What you are asked to do → Using the listing below, copy exactly the lines from the one containing "[ML-predicted r2SCAN+rVV10] hexagonal TaB₂(0001)" to the one containing "[ML-predicted r2SCAN+rVV10] Pt(001)", both lines included, and no others.

Data supplied →
* * * *

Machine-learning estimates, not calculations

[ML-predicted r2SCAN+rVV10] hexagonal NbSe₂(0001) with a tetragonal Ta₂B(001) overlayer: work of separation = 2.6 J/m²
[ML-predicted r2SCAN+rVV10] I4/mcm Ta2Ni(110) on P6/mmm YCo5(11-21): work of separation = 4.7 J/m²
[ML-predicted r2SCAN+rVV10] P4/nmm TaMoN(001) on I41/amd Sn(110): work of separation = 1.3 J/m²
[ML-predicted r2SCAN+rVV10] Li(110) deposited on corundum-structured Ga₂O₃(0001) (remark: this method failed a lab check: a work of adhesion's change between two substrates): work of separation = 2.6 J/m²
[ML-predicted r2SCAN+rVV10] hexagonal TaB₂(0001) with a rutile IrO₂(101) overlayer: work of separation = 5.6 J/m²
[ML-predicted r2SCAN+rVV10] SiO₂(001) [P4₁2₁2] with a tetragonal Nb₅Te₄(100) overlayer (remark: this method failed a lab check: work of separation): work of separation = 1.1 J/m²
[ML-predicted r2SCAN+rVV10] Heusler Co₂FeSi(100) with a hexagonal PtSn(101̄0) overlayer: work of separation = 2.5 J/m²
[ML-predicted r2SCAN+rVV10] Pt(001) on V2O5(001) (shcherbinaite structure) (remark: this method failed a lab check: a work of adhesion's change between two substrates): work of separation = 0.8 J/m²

* * * *

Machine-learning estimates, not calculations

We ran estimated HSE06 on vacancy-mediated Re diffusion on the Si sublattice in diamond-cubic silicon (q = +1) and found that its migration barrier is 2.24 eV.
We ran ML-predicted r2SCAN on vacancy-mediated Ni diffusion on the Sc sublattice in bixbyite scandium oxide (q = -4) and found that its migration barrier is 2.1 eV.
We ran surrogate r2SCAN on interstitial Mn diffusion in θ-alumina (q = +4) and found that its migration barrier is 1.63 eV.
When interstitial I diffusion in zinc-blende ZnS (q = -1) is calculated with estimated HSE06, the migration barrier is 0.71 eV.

* * * *

Exercise response →
[ML-predicted r2SCAN+rVV10] hexagonal TaB₂(0001) with a rutile IrO₂(101) overlayer: work of separation = 5.6 J/m²
[ML-predicted r2SCAN+rVV10] SiO₂(001) [P4₁2₁2] with a tetragonal Nb₅Te₄(100) overlayer (remark: this method failed a lab check: work of separation): work of separation = 1.1 J/m²
[ML-predicted r2SCAN+rVV10] Heusler Co₂FeSi(100) with a hexagonal PtSn(101̄0) overlayer: work of separation = 2.5 J/m²
[ML-predicted r2SCAN+rVV10] Pt(001) on V2O5(001) (shcherbinaite structure) (remark: this method failed a lab check: a work of adhesion's change between two substrates): work of separation = 0.8 J/m²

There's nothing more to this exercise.